What you have to do:
Retype exactly the lines that run from the start of the data to the line holding "C 12.41 -7.915 -0.02", including both, and only those.

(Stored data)

+++

Relaxed structures from a DFT study of B on Si's site at the Si core of the basal 90° Shockley partial in SiC (P63mc)

They can include metastable forms and reference structures, such as a clean host or a free molecule. Learned potentials proposed many of the starting structures, and made any amorphous part.

The defect in the dipole's cell (BC448Si447, charge +1), relaxed in r2SCAN:
896
Lattice="19.5527 -20.1928 -1.5565 17.7566 20.1928 1.5522 0 0 12.3107" pbc="T T T"
Si 8.971 -2.387 -0.184
C 8.886 -5.506 -0.063
C 17.585 -17.955 -0.023
Si 19.379 -17.337 -0.015
C 19.462 -15.446 -0.015
Si 15.958 -14.779 -0.018
Si 21.251 -14.824 -0.014
C 15.978 -12.895 -0.015
C 21.287 -12.922 -0.014
Si 14.214 -12.265 -0.015
Si 19.517 -12.286 -0.013
Si 24.855 -12.314 -0.019
C 14.207 -10.396 -0.015
C 19.52 -10.396 -0.011
C 24.864 -10.403 -0.012
Si 12.43 -9.787 -0.016
Si 17.743 -9.763 -0.011
Si 23.08 -9.764 -0.01
Si 28.431 -9.76 -0.014
C 12.41 -7.915 -0.02
C 17.717 -7.872 -0.008
C 23.066 -7.856 -0.005
C 28.434 -7.827 -0.005
Si 8.881 -7.355 -0.036
Si 14.168 -7.28 -0.012
Si 19.485 -7.244 -0.006
Si 24.845 -7.217 -0.004
Si 30.22 -7.187 -0.009
C 14.126 -5.404 -0.006
C 19.43 -5.355 -0.001
C 24.808 -5.311 0.002
C 30.23 -5.25 -0.007
Si 10.64 -4.887 -0.018
Si 5.404 -4.815 -0.022
Si 15.87 -4.747 -0.002
Si 21.193 -4.716 0
Si 26.59 -4.656 0.017
Si 32.049 -4.656 -0.009
C 10.649 -3.056 -0.007
C 5.484 -2.928 -0.02
C 15.772 -2.857 0.008
C 21.083 -2.82 0.003
C 26.51 -2.747 0.045
C 32.103 -2.733 -0.011
Si 13.986 -2.253 0.008
Si 3.784 -2.24 0.008
Si 19.265 -2.204 0.006
Si 24.644 -2.16 0.02
Si 30.297 -2.035 0.01
C 13.788 -0.365 0.033
C 19.071 -0.318 0.011
C 24.396 -0.271 0.038
C 36.003 -0.296 -0.015
Si 22.572 0.342 0.026
C 4.05 -0.347 0.067
C 30.497 -0.109 0.051
Si 5.931 0.241 0.121
Si 11.993 0.23 0.074
Si 27.622 0.541 0.098
Si 9.406 0.204 1.203
C 8.067 -3.03 1.363
C 8.972 2.096 1.414
C 20.234 -17.979 1.527
C 22.124 -15.467 1.527
C 16.816 -15.423 1.52
Si 23.925 -14.854 1.521
Si 18.594 -14.802 1.523
C 13.333 -12.877 1.522
C 18.628 -12.909 1.525
C 23.956 -12.942 1.522
Si 16.863 -12.275 1.525
Si 22.181 -12.299 1.526
C 11.551 -10.411 1.522
C 16.861 -10.395 1.526
C 22.189 -10.4 1.529
C 27.539 -10.408 1.524
Si 9.774 -9.809 1.52
Si 15.086 -9.771 1.526
Si 20.407 -9.765 1.529
Si 25.757 -9.761 1.528
C 9.763 -7.945 1.51
C 15.06 -7.89 1.526
C 20.384 -7.867 1.533
C 25.752 -7.84 1.534
Si 11.527 -7.324 1.525
Si 16.821 -7.255 1.531
Si 22.158 -7.237 1.535
Si 27.536 -7.192 1.538
C 6.252 -5.46 1.515
C 11.505 -5.463 1.53
C 16.768 -5.371 1.536
C 22.107 -5.342 1.54
C 27.522 -5.269 1.55
Si 8.025 -4.879 1.457
Si 13.238 -4.785 1.532
Si 18.521 -4.729 1.539
Si 23.877 -4.699 1.544
Si 29.321 -4.604 1.535
C 2.88 -2.872 1.539
C 13.165 -2.895 1.546
C 18.411 -2.835 1.545
C 29.305 -2.648 1.531
Si 6.368 -2.36 1.525
Si 11.393 -2.31 1.529
Si 16.609 -2.217 1.549
Si 21.934 -2.192 1.548
Si 33.093 -2.15 1.518
C 1.338 -0.316 1.545
C 21.72 -0.307 1.548
C 33.354 -0.259 1.484
Si 35.164 0.349 1.514
B 30.336 0.642 1.482
C 3.355 2.193 1.548
C 30.15 2.24 1.53
Si 5.186 2.795 1.543
Si 10.758 2.758 1.517
Si 31.9 2.933 1.533
C 5.253 4.696 1.535
C 10.693 4.662 1.533
C 16.076 4.713 1.547
C 21.413 4.737 1.55
C 31.938 4.803 1.533
Si 7.061 5.306 1.509
Si 12.475 5.319 1.542
Si 17.846 5.354 1.547
Si 28.447 5.456 1.538
C 7.08 7.229 1.528
C 12.447 7.231 1.543
C 17.803 7.25 1.546
C 23.129 7.265 1.546
C 28.435 7.318 1.536
Si 10.657 7.857 1.539
Si 16.016 7.873 1.545
Si 21.349 7.879 1.545
Si 26.659 7.911 1.542
C 10.657 9.779 1.543
C 16.006 9.77 1.545
C 21.332 9.758 1.542
C 26.646 9.77 1.535
Si 14.227 10.411 1.545
Si 19.559 10.393 1.544
Si 24.869 10.378 1.539
C 24.864 12.245 1.534
C 14.243 12.322 1.548
C 19.569 12.285 1.543
Si 16.034 12.936 1.546
Si 21.345 12.895 1.541
C 16.083 14.833 1.547
C 21.384 14.778 1.541
Si 17.882 15.452 1.547
Si 16.242 18.001 1.547
C 23.767 -2.801 1.551
Si 27.415 -2.11 1.59
C 11.156 -0.42 1.595
C 16.399 -0.331 1.566
Si 3.15 0.302 1.564
Si 14.575 0.286 1.588
Si 19.911 0.322 1.55
Si 25.215 0.395 1.585
C 14.391 2.179 1.555
C 19.748 2.214 1.551
C 25.02 2.268 1.564
Si 16.163 2.822 1.552
Si 21.493 2.854 1.552
Si 26.726 2.961 1.596
C 26.693 4.816 1.552
Si 23.164 5.384 1.552
C 17.99 17.35 1.552
C 27.188 -0.212 1.697
C 6.742 -0.525 1.757
C 8.275 -0.528 2.471
C 30.735 -0.14 2.83
Si 8.804 -2.359 2.906
Si 8.88 -7.342 3.044
C 8.875 -5.482 3.02
Si 30.348 -2.034 3.009
Si 32.542 0.396 3.016
Si 7.946 2.718 2.972
C 7.959 4.642 3.027
C 17.578 -17.959 3.056
Si 19.372 -17.339 3.063
C 19.457 -15.447 3.063
Si 15.957 -14.777 3.061
Si 21.247 -14.824 3.064
C 15.98 -12.894 3.063
C 21.285 -12.923 3.064
Si 14.214 -12.271 3.064
Si 19.515 -12.287 3.065
Si 24.857 -12.316 3.059
C 14.208 -10.401 3.064
C 19.519 -10.397 3.068
C 24.865 -10.404 3.066
Si 12.433 -9.792 3.061
Si 17.742 -9.765 3.067
Si 23.081 -9.765 3.068
Si 28.431 -9.759 3.065
C 12.416 -7.925 3.058
C 17.715 -7.874 3.07
C 23.066 -7.857 3.073
C 28.434 -7.826 3.075
Si 14.17 -7.281 3.064
Si 19.483 -7.245 3.073
Si 24.845 -7.217 3.075
Si 30.22 -7.187 3.069
C 14.129 -5.405 3.067
C 19.427 -5.356 3.078
C 24.806 -5.312 3.083
C 30.232 -5.253 3.069
Si 5.404 -4.821 3.064
Si 10.614 -4.831 3.05
Si 15.87 -4.745 3.075
Si 21.19 -4.718 3.081
Si 26.587 -4.651 3.094
Si 32.057 -4.665 3.066
C 5.49 -2.943 3.072
C 10.572 -2.936 3.058
C 15.769 -2.852 3.085
C 21.076 -2.824 3.086
C 32.126 -2.757 3.057
C 26.501 -2.741 3.116
Si 3.779 -2.25 3.078
Si 13.978 -2.246 3.09
Si 19.26 -2.203 3.085
Si 24.636 -2.167 3.093
C 3.969 -0.351 3.107
C 13.704 -0.364 3.145
C 19.058 -0.318 3.083
C 24.374 -0.284 3.083
C 35.991 -0.296 3.064
Si 5.765 0.239 3.145
Si 0.501 0.324 3.087
Si 17.255 0.31 3.093
Si 22.548 0.341 3.082
C 6.071 2.129 3.066
C 11.668 2.122 3.089
C 17.083 2.204 3.088
C 22.387 2.23 3.088
C 32.725 2.277 3.063
C 27.569 2.383 3.139
Si 2.492 2.83 3.089
Si 13.46 2.784 3.094
Si 18.839 2.84 3.086
Si 24.118 2.884 3.102
Si 34.5 2.885 3.069
Si 29.318 2.982 3.068
C 13.383 4.684 3.084
C 18.752 4.726 3.085
C 24.058 4.763 3.089
C 29.322 4.837 3.063
Si 9.763 5.28 3.067
Si 15.163 5.337 3.086
Si 20.512 5.367 3.086
Si 25.802 5.425 3.093
Si 31.083 5.446 3.073
C 9.761 7.211 3.076
C 15.125 7.242 3.084
C 20.47 7.255 3.083
C 25.781 7.293 3.081
Si 7.98 7.862 3.071
Si 13.335 7.866 3.083
Si 18.688 7.876 3.083
Si 24.003 7.892 3.081
Si 29.317 7.921 3.076
C 13.33 9.776 3.084
C 18.673 9.764 3.082
C 23.987 9.759 3.078
Si 11.55 10.428 3.082
Si 16.898 10.402 3.083
Si 22.213 10.384 3.08
C 16.914 12.302 3.083
C 22.215 12.265 3.079
C 11.559 12.36 3.085
Si 18.696 12.918 3.083
Si 23.988 12.864 3.073
Si 13.356 12.969 3.083
C 18.745 14.809 3.084
C 13.39 14.879 3.082
Si 20.533 15.426 3.083
Si 15.206 15.479 3.084
C 15.304 17.38 3.082
Si 18.903 17.98 3.091
Si 11.823 0.221 3.191
Si 27.788 0.549 3.39
Si 8.339 0.212 4.294
Si 29.938 0.542 4.384
C 8.053 -3.008 4.496
C 8.799 2.081 4.503
C 20.232 -17.978 4.6
C 22.123 -15.466 4.601
C 16.81 -15.431 4.598
Si 23.924 -14.852 4.596
Si 18.591 -14.807 4.602
C 13.328 -12.887 4.601
C 18.626 -12.912 4.604
C 23.955 -12.941 4.598
Si 16.861 -12.277 4.603
Si 22.181 -12.299 4.603
C 11.551 -10.411 4.598
C 16.86 -10.395 4.605
C 22.189 -10.399 4.607
C 27.539 -10.41 4.601
Si 9.774 -9.81 4.595
Si 15.085 -9.77 4.603
Si 20.407 -9.764 4.607
Si 25.759 -9.76 4.606
C 9.764 -7.948 4.582
C 15.059 -7.888 4.604
C 20.386 -7.865 4.611
C 25.755 -7.836 4.613
Si 11.525 -7.322 4.588
Si 16.82 -7.254 4.609
Si 22.161 -7.234 4.613
Si 27.538 -7.184 4.618
C 6.253 -5.466 4.596
C 11.504 -5.458 4.583
C 16.767 -5.37 4.614
C 22.11 -5.338 4.62
C 27.523 -5.25 4.631
Si 8.016 -4.87 4.556
Si 13.244 -4.796 4.606
Si 18.52 -4.728 4.618
Si 23.883 -4.691 4.626
Si 29.322 -4.588 4.6
C 2.881 -2.866 4.618
C 13.18 -2.916 4.618
C 18.41 -2.834 4.625
C 23.778 -2.793 4.637
C 29.313 -2.596 4.585
Si 11.413 -2.363 4.629
Si 6.372 -2.301 4.608
Si 16.61 -2.216 4.625
Si 21.933 -2.185 4.627
Si 33.096 -2.162 4.591
C 1.352 -0.317 4.635
C 16.413 -0.33 4.633
C 21.69 -0.303 4.609
C 33.324 -0.269 4.573
Si 14.601 0.288 4.646
Si 19.894 0.323 4.619
Si 35.144 0.346 4.599
C 3.369 2.187 4.631
C 14.407 2.182 4.628
C 19.737 2.215 4.624
C 24.981 2.264 4.647
C 30.14 2.376 4.603
Si 10.689 2.685 4.601
Si 5.206 2.78 4.626
Si 16.171 2.825 4.627
Si 21.481 2.857 4.624
Si 31.896 2.939 4.604
C 10.66 4.621 4.612
C 5.26 4.685 4.615
C 16.081 4.715 4.624
C 21.409 4.74 4.623
C 26.678 4.823 4.639
C 31.945 4.809 4.609
Si 7.068 5.293 4.588
Si 12.458 5.298 4.619
Si 17.849 5.355 4.625
Si 23.158 5.397 4.621
Si 28.441 5.44 4.616
C 7.083 7.221 4.605
C 12.439 7.22 4.62
C 17.805 7.251 4.623
C 23.126 7.273 4.618
C 28.435 7.308 4.614
Si 10.655 7.858 4.616
Si 16.017 7.873 4.622
Si 21.347 7.882 4.621
Si 26.659 7.907 4.618
C 10.657 9.779 4.619
C 16.006 9.77 4.621
C 21.33 9.759 4.62
C 26.646 9.767 4.611
Si 14.228 10.413 4.62
Si 19.558 10.394 4.621
Si 24.87 10.378 4.615
C 24.865 12.249 4.611
C 14.243 12.324 4.619
C 19.568 12.285 4.621
Si 16.034 12.937 4.621
Si 21.344 12.895 4.619
C 16.082 14.834 4.621
C 21.383 14.776 4.62
Si 17.882 15.454 4.623
C 17.989 17.353 4.627
Si 16.238 18.001 4.622
Si 27.36 -2.07 4.673
C 6.591 -0.405 4.687
Si 3.176 0.296 4.663
Si 25.108 0.365 4.654
Si 26.69 2.966 4.667
C 11.027 -0.533 4.84
C 26.883 -0.233 4.808
C 9.483 -0.555 5.514
Si 8.971 -2.387 5.971
C 30.622 -0.21 6.02
C 17.582 -17.961 6.13
Si 19.376 -17.34 6.139
C 19.46 -15.448 6.14
Si 15.949 -14.788 6.136
Si 21.249 -14.825 6.141
C 15.975 -12.9 6.14
C 21.286 -12.923 6.142
Si 14.212 -12.268 6.137
Si 19.516 -12.287 6.142
Si 24.855 -12.314 6.136
C 14.206 -10.397 6.14
C 19.52 -10.397 6.145
C 24.864 -10.402 6.144
Si 12.43 -9.788 6.138
Si 17.743 -9.763 6.143
Si 23.082 -9.761 6.146
Si 28.432 -9.762 6.141
C 12.409 -7.915 6.135
C 17.716 -7.872 6.147
C 28.437 -7.833 6.148
Si 8.88 -7.355 6.119
Si 14.168 -7.28 6.143
Si 30.225 -7.198 6.136
C 8.886 -5.506 6.092
C 14.126 -5.403 6.149
C 30.246 -5.276 6.128
Si 10.64 -4.887 6.137
Si 5.403 -4.815 6.133
Si 32.067 -4.68 6.138
C 10.65 -3.056 6.149
C 5.483 -2.928 6.136
C 32.144 -2.773 6.128
Si 30.358 -2.101 6.107
C 24.23 -0.277 6.149
C 35.991 -0.299 6.135
Si 32.481 0.382 6.099
C 11.696 2.123 6.145
C 32.702 2.263 6.139
Si 7.957 2.722 6.091
Si 34.487 2.874 6.147
C 7.962 4.644 6.126
Si 9.764 5.284 6.146
Si 7.98 7.862 6.147
C 23.071 -7.851 6.151
Si 19.484 -7.243 6.15
Si 24.852 -7.208 6.153
C 19.428 -5.354 6.156
C 24.82 -5.296 6.164
Si 15.87 -4.746 6.154
Si 21.191 -4.714 6.159
Si 26.607 -4.627 6.189
C 15.773 -2.855 6.164
C 21.076 -2.817 6.167
C 26.552 -2.689 6.249
Si 13.987 -2.252 6.164
Si 3.783 -2.24 6.164
Si 19.26 -2.201 6.166
Si 24.63 -2.133 6.19
C 13.79 -0.364 6.189
C 4.049 -0.348 6.223
C 19.062 -0.314 6.172
Si 11.994 0.23 6.23
Si 0.49 0.324 6.159
Si 17.247 0.311 6.178
Si 22.49 0.342 6.157
C 6.101 2.138 6.183
C 17.08 2.204 6.17
C 22.361 2.237 6.163
C 27.529 2.35 6.217
Si 2.488 2.832 6.163
Si 13.473 2.796 6.158
Si 18.838 2.838 6.168
Si 24.079 2.925 6.162
Si 29.278 2.946 6.158
C 13.389 4.691 6.159
C 18.753 4.726 6.165
C 24.043 4.792 6.159
C 29.305 4.817 6.156
Si 15.167 5.34 6.161
Si 20.513 5.367 6.165
Si 25.794 5.439 6.171
Si 31.072 5.431 6.15
C 9.762 7.213 6.153
C 15.128 7.243 6.161
C 20.472 7.255 6.162
C 25.778 7.303 6.16
Si 13.337 7.865 6.157
Si 18.689 7.876 6.162
Si 24 7.895 6.159
Si 29.316 7.921 6.151
C 13.332 9.774 6.158
C 18.673 9.764 6.161
C 23.985 9.761 6.155
Si 11.552 10.423 6.157
Si 16.898 10.402 6.16
Si 22.212 10.385 6.158
C 11.564 12.348 6.157
C 16.913 12.302 6.16
C 22.215 12.265 6.157
Si 18.696 12.919 6.16
Si 23.989 12.862 6.152
Si 13.359 12.962 6.158
C 18.744 14.811 6.161
C 13.397 14.867 6.156
Si 20.532 15.428 6.161
Si 15.209 15.476 6.159
C 15.307 17.377 6.157
Si 18.903 17.98 6.17
Si 5.93 0.241 6.277
Si 27.174 0.538 6.515
Si 9.407 0.204 7.358
C 8.067 -3.03 7.518
Si 8.025 -4.879 7.612
C 33.34 -0.273 7.638
Si 29.934 0.399 7.645
Si 25.094 0.526 7.585
C 8.972 2.096 7.569
C 20.233 -17.979 7.682
C 22.124 -15.468 7.682
C 16.815 -15.426 7.674
Si 23.924 -14.854 7.676
Si 18.594 -14.804 7.677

+++

Response:
Relaxed structures from a DFT study of B on Si's site at the Si core of the basal 90° Shockley partial in SiC (P63mc)

They can include metastable forms and reference structures, such as a clean host or a free molecule. Learned potentials proposed many of the starting structures, and made any amorphous part.

The defect in the dipole's cell (BC448Si447, charge +1), relaxed in r2SCAN:
896
Lattice="19.5527 -20.1928 -1.5565 17.7566 20.1928 1.5522 0 0 12.3107" pbc="T T T"
Si 8.971 -2.387 -0.184
C 8.886 -5.506 -0.063
C 17.585 -17.955 -0.023
Si 19.379 -17.337 -0.015
C 19.462 -15.446 -0.015
Si 15.958 -14.779 -0.018
Si 21.251 -14.824 -0.014
C 15.978 -12.895 -0.015
C 21.287 -12.922 -0.014
Si 14.214 -12.265 -0.015
Si 19.517 -12.286 -0.013
Si 24.855 -12.314 -0.019
C 14.207 -10.396 -0.015
C 19.52 -10.396 -0.011
C 24.864 -10.403 -0.012
Si 12.43 -9.787 -0.016
Si 17.743 -9.763 -0.011
Si 23.08 -9.764 -0.01
Si 28.431 -9.76 -0.014
C 12.41 -7.915 -0.02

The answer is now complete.